> Problem description: Pick out the lines in the listing below that contain the word "atomic" and copy them.

> Dataset records:
= = = = = = =

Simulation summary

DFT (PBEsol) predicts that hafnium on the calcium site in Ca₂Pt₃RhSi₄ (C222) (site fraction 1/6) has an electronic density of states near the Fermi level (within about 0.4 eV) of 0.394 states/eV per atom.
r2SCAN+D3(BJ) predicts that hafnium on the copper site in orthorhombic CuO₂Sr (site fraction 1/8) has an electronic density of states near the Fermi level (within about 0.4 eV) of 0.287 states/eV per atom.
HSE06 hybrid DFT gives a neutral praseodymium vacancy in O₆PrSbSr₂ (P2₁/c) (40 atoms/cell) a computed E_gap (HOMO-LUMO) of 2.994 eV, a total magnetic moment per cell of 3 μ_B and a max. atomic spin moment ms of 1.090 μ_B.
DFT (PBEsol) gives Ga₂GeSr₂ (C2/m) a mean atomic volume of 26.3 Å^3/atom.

= = = = = = =

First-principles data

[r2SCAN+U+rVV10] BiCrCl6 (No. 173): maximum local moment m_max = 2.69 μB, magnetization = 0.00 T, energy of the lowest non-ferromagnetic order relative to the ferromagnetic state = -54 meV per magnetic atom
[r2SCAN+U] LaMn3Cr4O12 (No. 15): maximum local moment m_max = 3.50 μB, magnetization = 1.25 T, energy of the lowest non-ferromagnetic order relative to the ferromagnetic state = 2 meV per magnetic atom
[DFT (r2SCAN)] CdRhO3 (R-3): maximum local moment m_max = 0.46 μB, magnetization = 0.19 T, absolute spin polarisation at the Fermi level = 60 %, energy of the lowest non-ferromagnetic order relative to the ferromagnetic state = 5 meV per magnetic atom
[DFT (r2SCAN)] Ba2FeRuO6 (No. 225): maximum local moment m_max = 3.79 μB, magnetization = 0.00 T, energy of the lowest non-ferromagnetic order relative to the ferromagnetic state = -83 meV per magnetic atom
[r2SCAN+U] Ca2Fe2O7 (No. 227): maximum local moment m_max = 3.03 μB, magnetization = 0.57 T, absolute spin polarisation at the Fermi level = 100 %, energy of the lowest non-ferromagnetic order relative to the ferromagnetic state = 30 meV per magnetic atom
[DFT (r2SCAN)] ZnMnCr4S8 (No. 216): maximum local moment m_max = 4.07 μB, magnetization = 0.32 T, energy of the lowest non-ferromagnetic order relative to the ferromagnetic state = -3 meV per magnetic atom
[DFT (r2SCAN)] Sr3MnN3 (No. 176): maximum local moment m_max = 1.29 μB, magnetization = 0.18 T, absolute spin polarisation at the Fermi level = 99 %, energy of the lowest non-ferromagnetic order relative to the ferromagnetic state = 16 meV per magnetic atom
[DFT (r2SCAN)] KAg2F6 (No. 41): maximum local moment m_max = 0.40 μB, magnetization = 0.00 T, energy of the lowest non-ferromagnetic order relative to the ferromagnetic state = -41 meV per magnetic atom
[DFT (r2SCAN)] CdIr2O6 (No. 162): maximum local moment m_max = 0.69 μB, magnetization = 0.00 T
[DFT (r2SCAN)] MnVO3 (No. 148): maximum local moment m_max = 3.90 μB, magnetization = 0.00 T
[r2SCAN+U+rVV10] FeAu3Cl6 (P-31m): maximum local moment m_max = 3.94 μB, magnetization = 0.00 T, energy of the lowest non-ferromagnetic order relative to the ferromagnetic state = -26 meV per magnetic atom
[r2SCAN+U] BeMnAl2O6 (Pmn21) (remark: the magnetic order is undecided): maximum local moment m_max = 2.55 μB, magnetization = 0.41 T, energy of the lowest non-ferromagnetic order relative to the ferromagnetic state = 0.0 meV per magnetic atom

= = = = = = =

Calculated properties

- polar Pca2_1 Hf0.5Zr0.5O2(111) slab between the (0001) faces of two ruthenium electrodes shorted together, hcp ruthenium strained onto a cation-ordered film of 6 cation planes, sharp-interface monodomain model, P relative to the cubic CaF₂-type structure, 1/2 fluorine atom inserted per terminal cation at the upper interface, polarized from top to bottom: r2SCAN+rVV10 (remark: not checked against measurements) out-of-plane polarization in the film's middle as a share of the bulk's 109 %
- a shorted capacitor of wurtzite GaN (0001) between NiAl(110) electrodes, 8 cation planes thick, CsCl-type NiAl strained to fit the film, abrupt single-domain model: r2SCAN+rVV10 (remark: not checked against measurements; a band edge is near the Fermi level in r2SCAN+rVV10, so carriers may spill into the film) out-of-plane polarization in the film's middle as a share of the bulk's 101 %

= = = = = = =

> Solved problem:
HSE06 hybrid DFT gives a neutral praseodymium vacancy in O₆PrSbSr₂ (P2₁/c) (40 atoms/cell) a computed E_gap (HOMO-LUMO) of 2.994 eV, a total magnetic moment per cell of 3 μ_B and a max. atomic spin moment ms of 1.090 μ_B.
DFT (PBEsol) gives Ga₂GeSr₂ (C2/m) a mean atomic volume of 26.3 Å^3/atom.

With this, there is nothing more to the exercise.